**GOAL OF THE EXERCISE**
The entries below should be output exactly as written.

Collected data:
DFT results

Calculations on the vacancy–arsenic complex (V$_\text{C}$–As$_\text{Si}$) in 4H-SiC (hh configuration (C at an h site, Si at an h site), magnetic moment 1 μB in charge state +2 and 0 μB in charge state +1) with DFT (r2SCAN) (remark: such values missed their lab check) yield an emission linewidth at 0 K for electron capture by the +2 charge state of 0.35 eV.

Calculations on the hydrogen–hydrogen complex (H$_\text{i}$–H$_\text{i}$) in monoclinic HfO$_2$ (μ$_{tot}$(q = 0) = 0 μB, μ$_{tot}$(q = -1) = 1 μB) with hybrid DFT (HSE06) (remark: one charge is never the lowest (negative U); one vibration describes it poorly; the host also self-traps holes; such values missed their lab check) yield a photoluminescence linewidth at 0 K for recombination of a valence-band hole with the defect in charge state -1 of 0.66 eV.

Calculations on tantalum substituting for silicon (Ta$_\text{Si}$) in beta-Si$_3$N$_4$ (μ$_{tot}$(q = -1) = 0 μB, μ$_{tot}$(q = -2) = 1 μB) with DD-r²SCAN (remark: the spin is unsure; such values missed their lab check) yield a photoluminescence linewidth at 0 K for recombination of a valence-band hole with the defect in charge state -2 of 0.53 eV.

With HISS, we obtain for Cd on Ga's site next to a vacancy of N in wurtzite GaN (P63mc) (net spin 0 μB at charge +2 and 1 μB at charge +1) (remark: one charge is never the lowest (negative U); such values missed their lab check) an emission linewidth at 0 K for electron capture by the +2 charge state of 0.40 eV.

With hybrid DFT (HSE06), we obtain for Cu on Si's site in diamond cubic Si (Fd-3m) (net spin 0 μB at charge -1 and 1 μB at charge -2) (remark: the spin is unsure; such values missed their lab check) a photoluminescence linewidth at 0 K for recombination of a valence-band hole with the defect in charge state -2 of 0.11 eV.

**ANSWER FOR THE TASK**
DFT results

Calculations on the vacancy–arsenic complex (V$_\text{C}$–As$_\text{Si}$) in 4H-SiC (hh configuration (C at an h site, Si at an h site), magnetic moment 1 μB in charge state +2 and 0 μB in charge state +1) with DFT (r2SCAN) (remark: such values missed their lab check) yield an emission linewidth at 0 K for electron capture by the +2 charge state of 0.35 eV.

Calculations on the hydrogen–hydrogen complex (H$_\text{i}$–H$_\text{i}$) in monoclinic HfO$_2$ (μ$_{tot}$(q = 0) = 0 μB, μ$_{tot}$(q = -1) = 1 μB) with hybrid DFT (HSE06) (remark: one charge is never the lowest (negative U); one vibration describes it poorly; the host also self-traps holes; such values missed their lab check) yield a photoluminescence linewidth at 0 K for recombination of a valence-band hole with the defect in charge state -1 of 0.66 eV.

Calculations on tantalum substituting for silicon (Ta$_\text{Si}$) in beta-Si$_3$N$_4$ (μ$_{tot}$(q = -1) = 0 μB, μ$_{tot}$(q = -2) = 1 μB) with DD-r²SCAN (remark: the spin is unsure; such values missed their lab check) yield a photoluminescence linewidth at 0 K for recombination of a valence-band hole with the defect in charge state -2 of 0.53 eV.

With HISS, we obtain for Cd on Ga's site next to a vacancy of N in wurtzite GaN (P63mc) (net spin 0 μB at charge +2 and 1 μB at charge +1) (remark: one charge is never the lowest (negative U); such values missed their lab check) an emission linewidth at 0 K for electron capture by the +2 charge state of 0.40 eV.

With hybrid DFT (HSE06), we obtain for Cu on Si's site in diamond cubic Si (Fd-3m) (net spin 0 μB at charge -1 and 1 μB at charge -2) (remark: the spin is unsure; such values missed their lab check) a photoluminescence linewidth at 0 K for recombination of a valence-band hole with the defect in charge state -2 of 0.11 eV.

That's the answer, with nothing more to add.